◆ **THE TASK**:
Return, word for word, the lines running from the one that contains "According to PBE0-D3(BJ)//ωB97X-D3(BJ), dissociative" to the final line of the listing below.

◇ ◇ ◇ ◇

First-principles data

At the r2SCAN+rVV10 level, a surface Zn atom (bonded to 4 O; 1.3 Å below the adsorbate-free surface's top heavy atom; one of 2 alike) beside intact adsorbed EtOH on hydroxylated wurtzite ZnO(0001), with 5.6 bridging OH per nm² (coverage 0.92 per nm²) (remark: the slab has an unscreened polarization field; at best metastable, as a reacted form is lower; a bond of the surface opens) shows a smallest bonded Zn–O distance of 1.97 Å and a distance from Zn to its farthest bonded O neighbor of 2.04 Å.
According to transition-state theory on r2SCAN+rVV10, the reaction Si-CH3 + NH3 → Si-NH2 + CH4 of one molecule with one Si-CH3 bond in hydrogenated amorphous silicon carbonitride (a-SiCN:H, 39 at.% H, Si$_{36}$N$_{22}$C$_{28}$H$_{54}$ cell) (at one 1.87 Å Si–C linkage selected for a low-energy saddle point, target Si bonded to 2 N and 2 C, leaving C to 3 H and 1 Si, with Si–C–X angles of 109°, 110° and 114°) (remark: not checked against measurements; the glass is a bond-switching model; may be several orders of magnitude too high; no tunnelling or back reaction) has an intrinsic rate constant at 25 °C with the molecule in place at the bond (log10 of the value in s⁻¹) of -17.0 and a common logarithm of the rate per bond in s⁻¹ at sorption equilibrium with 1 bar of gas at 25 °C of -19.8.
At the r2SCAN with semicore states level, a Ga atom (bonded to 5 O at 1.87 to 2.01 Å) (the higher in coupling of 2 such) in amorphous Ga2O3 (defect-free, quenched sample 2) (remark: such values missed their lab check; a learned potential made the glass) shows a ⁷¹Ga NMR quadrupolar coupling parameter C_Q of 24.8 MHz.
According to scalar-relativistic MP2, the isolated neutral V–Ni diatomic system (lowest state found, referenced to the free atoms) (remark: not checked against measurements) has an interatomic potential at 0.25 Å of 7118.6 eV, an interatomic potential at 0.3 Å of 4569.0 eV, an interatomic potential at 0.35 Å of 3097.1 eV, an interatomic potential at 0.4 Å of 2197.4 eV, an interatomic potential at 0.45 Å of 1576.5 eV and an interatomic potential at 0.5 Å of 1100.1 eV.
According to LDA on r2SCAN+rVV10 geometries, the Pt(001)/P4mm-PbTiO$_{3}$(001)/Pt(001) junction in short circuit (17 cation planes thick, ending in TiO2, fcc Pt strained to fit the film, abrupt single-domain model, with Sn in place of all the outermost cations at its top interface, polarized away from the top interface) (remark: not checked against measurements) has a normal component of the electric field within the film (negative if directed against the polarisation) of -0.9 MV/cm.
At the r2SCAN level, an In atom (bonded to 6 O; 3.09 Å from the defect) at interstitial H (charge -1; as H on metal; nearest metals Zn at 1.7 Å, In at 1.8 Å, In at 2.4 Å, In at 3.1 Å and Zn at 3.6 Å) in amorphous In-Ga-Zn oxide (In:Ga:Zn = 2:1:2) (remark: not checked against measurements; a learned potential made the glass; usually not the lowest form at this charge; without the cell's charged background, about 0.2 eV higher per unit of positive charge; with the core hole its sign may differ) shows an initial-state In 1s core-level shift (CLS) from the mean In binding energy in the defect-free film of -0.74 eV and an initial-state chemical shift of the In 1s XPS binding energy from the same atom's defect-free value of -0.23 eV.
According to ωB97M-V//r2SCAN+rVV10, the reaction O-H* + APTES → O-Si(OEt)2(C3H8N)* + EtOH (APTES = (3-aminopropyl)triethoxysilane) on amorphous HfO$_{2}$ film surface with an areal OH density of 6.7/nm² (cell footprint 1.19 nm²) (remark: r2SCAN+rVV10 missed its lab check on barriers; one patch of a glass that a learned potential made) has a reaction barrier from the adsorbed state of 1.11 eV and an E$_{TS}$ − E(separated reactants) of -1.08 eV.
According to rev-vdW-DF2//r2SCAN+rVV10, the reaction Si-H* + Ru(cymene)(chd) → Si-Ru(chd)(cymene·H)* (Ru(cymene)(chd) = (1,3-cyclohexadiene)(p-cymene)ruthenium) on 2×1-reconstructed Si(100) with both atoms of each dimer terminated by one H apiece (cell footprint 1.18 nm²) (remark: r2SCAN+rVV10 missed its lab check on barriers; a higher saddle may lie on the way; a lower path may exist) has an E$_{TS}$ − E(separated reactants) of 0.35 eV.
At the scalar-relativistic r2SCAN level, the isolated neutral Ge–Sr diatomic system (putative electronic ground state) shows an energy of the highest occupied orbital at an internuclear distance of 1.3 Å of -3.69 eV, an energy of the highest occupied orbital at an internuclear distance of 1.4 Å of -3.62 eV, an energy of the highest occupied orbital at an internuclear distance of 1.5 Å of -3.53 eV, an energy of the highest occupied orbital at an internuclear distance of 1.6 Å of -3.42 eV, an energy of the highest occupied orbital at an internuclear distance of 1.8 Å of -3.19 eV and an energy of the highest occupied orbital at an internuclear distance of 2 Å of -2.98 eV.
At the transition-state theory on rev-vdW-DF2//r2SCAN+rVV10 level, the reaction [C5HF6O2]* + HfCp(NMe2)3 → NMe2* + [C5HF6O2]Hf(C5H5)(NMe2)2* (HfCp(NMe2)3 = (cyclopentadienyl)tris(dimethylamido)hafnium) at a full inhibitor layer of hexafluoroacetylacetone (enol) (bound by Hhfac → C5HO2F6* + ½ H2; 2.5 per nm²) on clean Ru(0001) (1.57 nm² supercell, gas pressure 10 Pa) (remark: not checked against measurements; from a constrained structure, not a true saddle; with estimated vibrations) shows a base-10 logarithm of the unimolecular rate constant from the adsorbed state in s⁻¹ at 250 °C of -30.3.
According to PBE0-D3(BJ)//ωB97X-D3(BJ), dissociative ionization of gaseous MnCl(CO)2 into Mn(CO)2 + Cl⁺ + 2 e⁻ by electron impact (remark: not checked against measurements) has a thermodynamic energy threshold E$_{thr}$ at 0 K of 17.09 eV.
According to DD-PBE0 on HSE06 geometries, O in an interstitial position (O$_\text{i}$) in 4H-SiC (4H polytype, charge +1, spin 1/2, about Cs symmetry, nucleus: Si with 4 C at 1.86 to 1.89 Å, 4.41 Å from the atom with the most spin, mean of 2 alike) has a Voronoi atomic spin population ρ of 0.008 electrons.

◇ ◇ ◇ ◇

◆ **RESPONSE TO THIS TASK**:
According to PBE0-D3(BJ)//ωB97X-D3(BJ), dissociative ionization of gaseous MnCl(CO)2 into Mn(CO)2 + Cl⁺ + 2 e⁻ by electron impact (remark: not checked against measurements) has a thermodynamic energy threshold E$_{thr}$ at 0 K of 17.09 eV.
According to DD-PBE0 on HSE06 geometries, O in an interstitial position (O$_\text{i}$) in 4H-SiC (4H polytype, charge +1, spin 1/2, about Cs symmetry, nucleus: Si with 4 C at 1.86 to 1.89 Å, 4.41 Å from the atom with the most spin, mean of 2 alike) has a Voronoi atomic spin population ρ of 0.008 electrons.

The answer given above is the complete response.